Please set down, exactly, the line with "Se -2.669 6.255 12.517" and all lines that follow it through the end of the records below.

- **Information**:

———

96
Lattice="-0.8652 -5.871 10.9001 -1.4199 9.7023 10.9133 -12.9296 -7.7622 0.0018" pbc="T T T"
Ge -10.865 -5.856 1.343
Ge -7.553 -3.939 1.309
Ge -4.295 -1.982 1.262
Ge -1.038 0.041 1.339
Se -4.024 -2.496 3.741
Se -10.503 -6.35 3.836
Se -7.224 -4.41 3.803
Se -0.807 -0.546 3.825
Ge -7.066 -1.046 4.03
Ge -3.859 0.869 4.044
Ge -10.32 -2.97 4.067
Ge -0.593 2.807 4.051
Ge -12.289 -10.671 6.771
Ge -5.777 -6.785 6.757
Ge -11.376 -4.832 6.773
Ge -9.087 -8.651 6.851
Ge -8.187 -2.762 6.853
Ge -1.767 1.098 6.859
Se -12.182 -7.253 7.048
Se -8.856 -5.254 7.034
Se -5.645 -2.83 7.116
Se -11.213 -1.457 7.073
Se -2.897 -1.174 7.113
Se -1.492 4.384 7.09
Se -7.664 0.339 7.192
Se -4.75 2.121 7.2
Co -5.161 -0.526 7.3
Se -12.676 -10.126 9.23
S -9.384 -8.158 9.191
Se -6.094 -6.192 9.213
S -14.003 -0.456 9.206
Se -10.712 1.423 9.229
Se -11.662 -4.354 9.295
Se -2.901 -4.302 9.256
Se -7.542 3.408 9.258
Se -4.295 5.279 9.253
Se -8.457 -2.418 9.37
S -5.237 -0.415 9.437
Se -1.961 1.482 9.377
Ge -11.78 -7.736 9.523
Ge -8.628 -5.853 9.51
Ge -5.377 -3.759 9.535
Ge -2.23 -1.863 9.537
Ge -10.95 -1.921 9.598
Ge -1.217 3.915 9.612
Ge -7.613 -0.039 9.788
Ge -4.462 1.863 9.784
Ge -13.959 -7.842 12.233
Ge -10.709 -5.811 12.25
Ge -7.606 -3.949 12.221
Ge -13.074 -2.017 12.239
Ge -9.856 -0.033 12.236
Ge -4.27 -2.062 12.267
Ge -6.612 1.979 12.274
Ge -3.464 3.812 12.27
Se -7.664 -7.374 12.44
Se -10.913 -9.31 12.472
Se -13.229 -5.403 12.532
Se -4.422 -5.416 12.467
Se -6.768 -1.533 12.495
Se -12.355 0.428 12.5
Se -3.543 0.381 12.533
Se -9.121 2.403 12.517
Se -2.646 6.231 12.473
S -9.979 -3.509 12.571
S -1.177 -3.537 12.585
S -5.844 4.259 12.57
Se -13.681 -8.372 14.714
Se -10.424 -6.404 14.745
Se -7.222 -4.468 14.706
Se -12.772 -2.515 14.727
Se -9.568 -0.569 14.715
Se -3.972 -2.573 14.755
Se -6.347 1.397 14.754
Se -3.104 3.314 14.765
Ge -10.264 -3.023 14.929
Ge -6.149 4.774 14.921
Ge -13.528 -4.93 15.012
Ge -7.089 -1.043 14.983
Ge -12.659 0.917 15.005
Ge -3.863 0.895 15.024
Ge -9.424 2.877 15.016
Ge -2.97 6.729 14.952
Ge -14.596 -6.772 17.746
Ge -11.175 -5.014 17.667
Ge -8.029 -3.073 17.695
Ge -4.824 -1.175 17.69
Ge -3.975 4.827 17.689
Se -14.412 -3.423 17.961
Se -11.23 -1.403 17.987
Se -7.998 0.531 17.98
Se -4.698 2.383 17.96
Ge -14.111 -4.033 20.443
Ge -7.651 -0.04 20.446
Ge -4.329 1.839 20.445
Ge -10.905 -1.995 20.453

Sc in place of one Ge atom (Ge47S6ScSe42, charge +1), loosely relaxed in r2SCAN+rVV10:
96
Lattice="-0.8652 -5.871 10.9001 -1.4199 9.7023 10.9133 -12.9296 -7.7622 0.0018" pbc="T T T"
Ge -10.866 -5.85 1.329
Ge -7.542 -3.948 1.319
Ge -4.276 -2.009 1.337
Ge -1.034 0.046 1.339
Se -10.5 -6.344 3.834
Se -7.237 -4.41 3.819
Se -4.021 -2.48 3.829
Se -0.792 -0.513 3.833
Ge -10.308 -2.978 4.084
Ge -7.072 -0.97 4.055
Ge -3.913 0.917 4.06
Ge -0.575 2.802 4.053
Ge -12.276 -10.679 6.801
Ge -5.794 -6.787 6.797
Ge -11.376 -4.851 6.798
Ge -8.23 -2.88 6.824
Sc -5.137 -0.576 6.816
Ge -1.654 1.061 6.831
Ge -9.073 -8.678 6.869
Se -5.73 -3.203 7.011
Se -2.545 -1.299 7.013
Se -12.105 -7.279 7.07
Se -8.883 -5.338 7.053
Se -11.252 -1.431 7.095
Se -7.857 0.433 7.11
Se -4.745 2.3 7.116
Se -1.502 4.406 7.094
S -9.352 -8.208 9.236
S -14.024 -0.438 9.247
Se -12.615 -10.174 9.283
Se -6.097 -6.261 9.277
Se -11.672 -4.347 9.315
Se -2.904 -4.319 9.257
Se -8.453 -2.434 9.347
S -5.219 -0.446 9.31
Se -10.746 1.447 9.266
Se -1.943 1.454 9.349
Se -7.538 3.426 9.324
Se -4.297 5.315 9.269
Ge -8.624 -5.895 9.546
Ge -5.4 -3.795 9.479
Ge -2.189 -1.877 9.491
Ge -11.745 -7.776 9.567
Ge -10.953 -1.915 9.61
Ge -1.237 3.907 9.61
Ge -7.593 -0.042 9.674
Ge -4.454 1.837 9.677
Ge -13.953 -7.862 12.249
Ge -10.707 -5.806 12.249
Ge -7.637 -3.895 12.155
Ge -13.098 -2.005 12.235
Ge -9.85 -0.045 12.24
Ge -4.271 -2.056 12.263
Ge -6.595 1.993 12.272
Ge -3.486 3.843 12.273
Se -10.905 -9.303 12.478
Se -7.65 -7.38 12.505
Se -13.223 -5.417 12.533
Se -4.427 -5.422 12.516
Se -6.772 -1.502 12.488
Se -12.353 0.43 12.5
Se -3.534 0.375 12.535
Se -9.114 2.398 12.519
Se -2.669 6.255 12.517
S -10.007 -3.485 12.561
S -1.182 -3.519 12.572
S -5.858 4.292 12.614
Se -13.669 -8.37 14.738
Se -7.253 -4.406 14.672
Se -12.78 -2.508 14.732
Se -9.566 -0.562 14.731
Se -10.414 -6.399 14.77
Se -3.972 -2.574 14.773
Se -6.336 1.404 14.76
Se -3.1 3.321 14.764
Ge -10.277 -3.013 14.937
Ge -13.53 -4.929 15.018
Ge -7.077 -1.034 14.988
Ge -12.646 0.922 15.013
Ge -3.848 0.898 15.032
Ge -9.423 2.866 15.02
Ge -6.169 4.774 14.997
Ge -2.942 6.761 15.028
Ge -11.328 -4.932 17.665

———

- **Result for this exercise**:
Se -2.669 6.255 12.517
S -10.007 -3.485 12.561
S -1.182 -3.519 12.572
S -5.858 4.292 12.614
Se -13.669 -8.37 14.738
Se -7.253 -4.406 14.672
Se -12.78 -2.508 14.732
Se -9.566 -0.562 14.731
Se -10.414 -6.399 14.77
Se -3.972 -2.574 14.773
Se -6.336 1.404 14.76
Se -3.1 3.321 14.764
Ge -10.277 -3.013 14.937
Ge -13.53 -4.929 15.018
Ge -7.077 -1.034 14.988
Ge -12.646 0.922 15.013
Ge -3.848 0.898 15.032
Ge -9.423 2.866 15.02
Ge -6.169 4.774 14.997
Ge -2.942 6.761 15.028
Ge -11.328 -4.932 17.665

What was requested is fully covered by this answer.